Output everything in the listing exactly.

[Data to process]:
= Beginning of Section =
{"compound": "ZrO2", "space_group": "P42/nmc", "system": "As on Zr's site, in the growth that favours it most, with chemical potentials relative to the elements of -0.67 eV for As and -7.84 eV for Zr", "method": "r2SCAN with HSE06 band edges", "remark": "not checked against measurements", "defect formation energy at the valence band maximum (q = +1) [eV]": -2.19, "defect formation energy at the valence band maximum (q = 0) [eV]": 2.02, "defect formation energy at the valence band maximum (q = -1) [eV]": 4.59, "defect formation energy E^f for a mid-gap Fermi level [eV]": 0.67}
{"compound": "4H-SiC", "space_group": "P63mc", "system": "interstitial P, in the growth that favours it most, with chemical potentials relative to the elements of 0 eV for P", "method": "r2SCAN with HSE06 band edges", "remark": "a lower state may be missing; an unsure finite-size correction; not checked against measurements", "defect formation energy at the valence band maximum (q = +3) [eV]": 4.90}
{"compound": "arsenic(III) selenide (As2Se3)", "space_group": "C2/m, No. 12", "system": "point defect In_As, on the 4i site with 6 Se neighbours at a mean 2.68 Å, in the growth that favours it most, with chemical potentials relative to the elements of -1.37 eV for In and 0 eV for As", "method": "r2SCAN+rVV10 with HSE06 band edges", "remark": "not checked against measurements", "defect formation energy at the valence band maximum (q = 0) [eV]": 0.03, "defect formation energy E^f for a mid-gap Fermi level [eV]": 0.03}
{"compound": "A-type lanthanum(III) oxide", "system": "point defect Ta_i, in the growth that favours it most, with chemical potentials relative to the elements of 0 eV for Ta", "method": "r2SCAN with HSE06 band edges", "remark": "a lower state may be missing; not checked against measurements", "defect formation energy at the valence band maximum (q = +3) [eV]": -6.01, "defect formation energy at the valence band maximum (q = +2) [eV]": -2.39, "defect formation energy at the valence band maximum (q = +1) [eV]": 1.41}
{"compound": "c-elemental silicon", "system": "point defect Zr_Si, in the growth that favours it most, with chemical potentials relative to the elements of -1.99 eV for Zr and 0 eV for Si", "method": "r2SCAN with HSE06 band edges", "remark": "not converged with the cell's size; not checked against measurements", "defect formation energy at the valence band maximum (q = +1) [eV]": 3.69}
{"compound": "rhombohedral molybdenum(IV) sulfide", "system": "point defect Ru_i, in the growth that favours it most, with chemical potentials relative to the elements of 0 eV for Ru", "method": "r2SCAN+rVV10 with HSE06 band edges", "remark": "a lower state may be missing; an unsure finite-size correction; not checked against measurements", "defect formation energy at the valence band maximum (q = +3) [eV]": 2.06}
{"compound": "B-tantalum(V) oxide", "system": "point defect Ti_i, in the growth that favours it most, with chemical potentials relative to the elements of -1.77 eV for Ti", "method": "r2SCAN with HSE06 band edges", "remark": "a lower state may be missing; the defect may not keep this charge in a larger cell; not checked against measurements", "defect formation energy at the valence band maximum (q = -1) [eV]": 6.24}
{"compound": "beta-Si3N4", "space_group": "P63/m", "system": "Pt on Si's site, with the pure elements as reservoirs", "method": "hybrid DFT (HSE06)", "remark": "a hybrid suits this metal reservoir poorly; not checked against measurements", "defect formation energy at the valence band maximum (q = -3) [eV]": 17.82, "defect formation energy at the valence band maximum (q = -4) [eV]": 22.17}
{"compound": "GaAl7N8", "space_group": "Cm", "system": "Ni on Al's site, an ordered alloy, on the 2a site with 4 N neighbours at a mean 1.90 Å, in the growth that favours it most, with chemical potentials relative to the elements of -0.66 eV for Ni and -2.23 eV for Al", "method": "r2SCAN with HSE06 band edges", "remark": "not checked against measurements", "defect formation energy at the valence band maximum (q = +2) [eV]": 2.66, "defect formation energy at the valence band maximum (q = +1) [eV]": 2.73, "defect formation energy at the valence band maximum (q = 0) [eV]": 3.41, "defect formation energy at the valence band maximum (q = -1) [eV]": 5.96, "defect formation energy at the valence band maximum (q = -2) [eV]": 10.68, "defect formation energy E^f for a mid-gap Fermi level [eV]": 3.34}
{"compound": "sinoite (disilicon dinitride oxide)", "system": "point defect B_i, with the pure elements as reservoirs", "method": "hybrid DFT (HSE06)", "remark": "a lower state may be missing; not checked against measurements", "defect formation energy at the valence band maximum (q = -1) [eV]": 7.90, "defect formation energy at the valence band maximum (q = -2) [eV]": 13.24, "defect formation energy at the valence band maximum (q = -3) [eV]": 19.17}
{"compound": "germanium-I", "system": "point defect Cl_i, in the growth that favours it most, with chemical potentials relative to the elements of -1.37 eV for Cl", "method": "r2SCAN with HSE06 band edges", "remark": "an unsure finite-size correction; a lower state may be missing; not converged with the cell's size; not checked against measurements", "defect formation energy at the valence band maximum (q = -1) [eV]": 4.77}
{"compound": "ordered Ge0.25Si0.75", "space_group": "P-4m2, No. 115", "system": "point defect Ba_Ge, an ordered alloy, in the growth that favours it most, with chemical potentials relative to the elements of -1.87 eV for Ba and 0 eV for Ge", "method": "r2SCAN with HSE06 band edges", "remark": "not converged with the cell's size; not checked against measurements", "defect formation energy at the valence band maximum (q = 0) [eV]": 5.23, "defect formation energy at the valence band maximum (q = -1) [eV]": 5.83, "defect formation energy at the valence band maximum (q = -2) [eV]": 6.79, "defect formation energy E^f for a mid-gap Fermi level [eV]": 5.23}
= End of Section =
[Written answer]:
{"compound": "ZrO2", "space_group": "P42/nmc", "system": "As on Zr's site, in the growth that favours it most, with chemical potentials relative to the elements of -0.67 eV for As and -7.84 eV for Zr", "method": "r2SCAN with HSE06 band edges", "remark": "not checked against measurements", "defect formation energy at the valence band maximum (q = +1) [eV]": -2.19, "defect formation energy at the valence band maximum (q = 0) [eV]": 2.02, "defect formation energy at the valence band maximum (q = -1) [eV]": 4.59, "defect formation energy E^f for a mid-gap Fermi level [eV]": 0.67}
{"compound": "4H-SiC", "space_group": "P63mc", "system": "interstitial P, in the growth that favours it most, with chemical potentials relative to the elements of 0 eV for P", "method": "r2SCAN with HSE06 band edges", "remark": "a lower state may be missing; an unsure finite-size correction; not checked against measurements", "defect formation energy at the valence band maximum (q = +3) [eV]": 4.90}
{"compound": "arsenic(III) selenide (As2Se3)", "space_group": "C2/m, No. 12", "system": "point defect In_As, on the 4i site with 6 Se neighbours at a mean 2.68 Å, in the growth that favours it most, with chemical potentials relative to the elements of -1.37 eV for In and 0 eV for As", "method": "r2SCAN+rVV10 with HSE06 band edges", "remark": "not checked against measurements", "defect formation energy at the valence band maximum (q = 0) [eV]": 0.03, "defect formation energy E^f for a mid-gap Fermi level [eV]": 0.03}
{"compound": "A-type lanthanum(III) oxide", "system": "point defect Ta_i, in the growth that favours it most, with chemical potentials relative to the elements of 0 eV for Ta", "method": "r2SCAN with HSE06 band edges", "remark": "a lower state may be missing; not checked against measurements", "defect formation energy at the valence band maximum (q = +3) [eV]": -6.01, "defect formation energy at the valence band maximum (q = +2) [eV]": -2.39, "defect formation energy at the valence band maximum (q = +1) [eV]": 1.41}
{"compound": "c-elemental silicon", "system": "point defect Zr_Si, in the growth that favours it most, with chemical potentials relative to the elements of -1.99 eV for Zr and 0 eV for Si", "method": "r2SCAN with HSE06 band edges", "remark": "not converged with the cell's size; not checked against measurements", "defect formation energy at the valence band maximum (q = +1) [eV]": 3.69}
{"compound": "rhombohedral molybdenum(IV) sulfide", "system": "point defect Ru_i, in the growth that favours it most, with chemical potentials relative to the elements of 0 eV for Ru", "method": "r2SCAN+rVV10 with HSE06 band edges", "remark": "a lower state may be missing; an unsure finite-size correction; not checked against measurements", "defect formation energy at the valence band maximum (q = +3) [eV]": 2.06}
{"compound": "B-tantalum(V) oxide", "system": "point defect Ti_i, in the growth that favours it most, with chemical potentials relative to the elements of -1.77 eV for Ti", "method": "r2SCAN with HSE06 band edges", "remark": "a lower state may be missing; the defect may not keep this charge in a larger cell; not checked against measurements", "defect formation energy at the valence band maximum (q = -1) [eV]": 6.24}
{"compound": "beta-Si3N4", "space_group": "P63/m", "system": "Pt on Si's site, with the pure elements as reservoirs", "method": "hybrid DFT (HSE06)", "remark": "a hybrid suits this metal reservoir poorly; not checked against measurements", "defect formation energy at the valence band maximum (q = -3) [eV]": 17.82, "defect formation energy at the valence band maximum (q = -4) [eV]": 22.17}
{"compound": "GaAl7N8", "space_group": "Cm", "system": "Ni on Al's site, an ordered alloy, on the 2a site with 4 N neighbours at a mean 1.90 Å, in the growth that favours it most, with chemical potentials relative to the elements of -0.66 eV for Ni and -2.23 eV for Al", "method": "r2SCAN with HSE06 band edges", "remark": "not checked against measurements", "defect formation energy at the valence band maximum (q = +2) [eV]": 2.66, "defect formation energy at the valence band maximum (q = +1) [eV]": 2.73, "defect formation energy at the valence band maximum (q = 0) [eV]": 3.41, "defect formation energy at the valence band maximum (q = -1) [eV]": 5.96, "defect formation energy at the valence band maximum (q = -2) [eV]": 10.68, "defect formation energy E^f for a mid-gap Fermi level [eV]": 3.34}
{"compound": "sinoite (disilicon dinitride oxide)", "system": "point defect B_i, with the pure elements as reservoirs", "method": "hybrid DFT (HSE06)", "remark": "a lower state may be missing; not checked against measurements", "defect formation energy at the valence band maximum (q = -1) [eV]": 7.90, "defect formation energy at the valence band maximum (q = -2) [eV]": 13.24, "defect formation energy at the valence band maximum (q = -3) [eV]": 19.17}
{"compound": "germanium-I", "system": "point defect Cl_i, in the growth that favours it most, with chemical potentials relative to the elements of -1.37 eV for Cl", "method": "r2SCAN with HSE06 band edges", "remark": "an unsure finite-size correction; a lower state may be missing; not converged with the cell's size; not checked against measurements", "defect formation energy at the valence band maximum (q = -1) [eV]": 4.77}
{"compound": "ordered Ge0.25Si0.75", "space_group": "P-4m2, No. 115", "system": "point defect Ba_Ge, an ordered alloy, in the growth that favours it most, with chemical potentials relative to the elements of -1.87 eV for Ba and 0 eV for Ge", "method": "r2SCAN with HSE06 band edges", "remark": "not converged with the cell's size; not checked against measurements", "defect formation energy at the valence band maximum (q = 0) [eV]": 5.23, "defect formation energy at the valence band maximum (q = -1) [eV]": 5.83, "defect formation energy at the valence band maximum (q = -2) [eV]": 6.79, "defect formation energy E^f for a mid-gap Fermi level [eV]": 5.23}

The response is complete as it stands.